Copy out every line from the records that includes "near".

==================================================

DFT results

We ran SevenNet-l3i5 (machine-learned potential) on germanium (111) (13.3 Å film with H-terminated surfaces) and found that its surface formation energy with respect to the bulk and H2 molecules is 0.347 J m-2.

{"formula": "CrB-type YSi", "sg": "Cmcm", "case": "+2.4% biaxial strain in the (100) plane, other dimensions held", "xc": "GGA-PBE", "near-Fermi-level density of states (DOS, window half-width ≈ 0.2 eV) [states/eV per atom]": 0.570, "⟨vF⟩ [10⁵ m/s]": 4.155, "E(ε) − E(0) [meV per atom]": 15.66, "mean in-plane normal stress in the tension-positive convention [GPa]": 4.558}
{"formula": "B2 cobalt monosilicide", "case": "at 1.5 GPa", "xc": "WC", "near-Fermi-level density of states (DOS, window half-width ≈ 0.2 eV) [states/eV per atom]": 0.891, "⟨vF⟩ [10⁵ m/s]": 2.596, "spin polarization near the Fermi level [%]": -53.18, "largest atomic spin magnetic moment [Bohr magnetons]": 0.466}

{"formula": "Si(100)-(2×1):H, one H per surface dimer atom", "case": "reaction Si-H* + Ir(acac)3 → Si-Ir(acac)2* + Hacac (ligand exchange on a hydrogen-ended surface), 1.18 nm² cell", "xc": "HSE06-D3(BJ)//r2SCAN+rVV10 with a ωB97M-V cluster correction", "remark": "not checked against measurements; a structure isn't fully relaxed", "adsorption energy before reaction (negative if bound) [eV]": -0.81, "reaction energy (from the separated reactants to the separated products) [eV]": 0.59, "reaction energy (from the separated reactants to the adsorbed products, before desorption) [eV]": -0.41}
{"formula": "trimethylsilylated α-cristobalite SiO2(101) with 2.4 OSiMe3 and 2.4 OH per nm²", "case": "etch step (*O)Si(CH3)3 + FNO(g) → (*O)SiF(CH3)2 + CH3(NO)(g) (FNO replacing CH3), 1.63 nm² cell", "xc": "ωB97M-V//r2SCAN+rVV10", "remark": "not checked against measurements", "adsorption energy before reaction (negative if bound) [eV]": -0.12, "reaction energy (from the separated reactants to the separated products) [eV]": -2.11, "reaction energy (from the separated reactants to the separated products, at the best site found) [eV]": -2.31}
{"formula": "otherwise Cl-saturated Ge(001)(2×1)", "case": "reaction BH3(g) → BH2* + H* (dissociative adsorption) at the two atoms of one dimer (bare Ge and bare Ge), 2.56 nm² cell", "xc": "r2SCAN+rVV10", "remark": "not checked against measurements", "adsorption energy before reaction (negative if bound) [eV]": -1.50}
{"formula": "dimerized Si0.5Ge0.5(100)-(2×1) with all dimer atoms singly capped by hydrogen", "case": "etch step (*Ge)2(*GeH)Si(OH) + H2O(g) → (*Ge)(*GeH)Si(OH)2 + *GeH (H2O breaking the Si-Ge back bond), at the Si that starts bonded to O at 1.66, Ge at 2.39, Ge at 2.39 and Ge at 2.46 Å, whose 2.39 Å bond breaks, 1.22 nm² cell", "xc": "r2SCAN+rVV10", "remark": "not checked against measurements; one random arrangement of the alloy", "adsorption energy before reaction (negative if bound) [eV]": -0.54, "reaction energy (from the separated reactants to the product) [eV]": -0.38, "reaction energy (from the separated reactants to the product, at the best site found) [eV]": -0.44}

==================================================

**Answer below**
{"formula": "CrB-type YSi", "sg": "Cmcm", "case": "+2.4% biaxial strain in the (100) plane, other dimensions held", "xc": "GGA-PBE", "near-Fermi-level density of states (DOS, window half-width ≈ 0.2 eV) [states/eV per atom]": 0.570, "⟨vF⟩ [10⁵ m/s]": 4.155, "E(ε) − E(0) [meV per atom]": 15.66, "mean in-plane normal stress in the tension-positive convention [GPa]": 4.558}
{"formula": "B2 cobalt monosilicide", "case": "at 1.5 GPa", "xc": "WC", "near-Fermi-level density of states (DOS, window half-width ≈ 0.2 eV) [states/eV per atom]": 0.891, "⟨vF⟩ [10⁵ m/s]": 2.596, "spin polarization near the Fermi level [%]": -53.18, "largest atomic spin magnetic moment [Bohr magnetons]": 0.466}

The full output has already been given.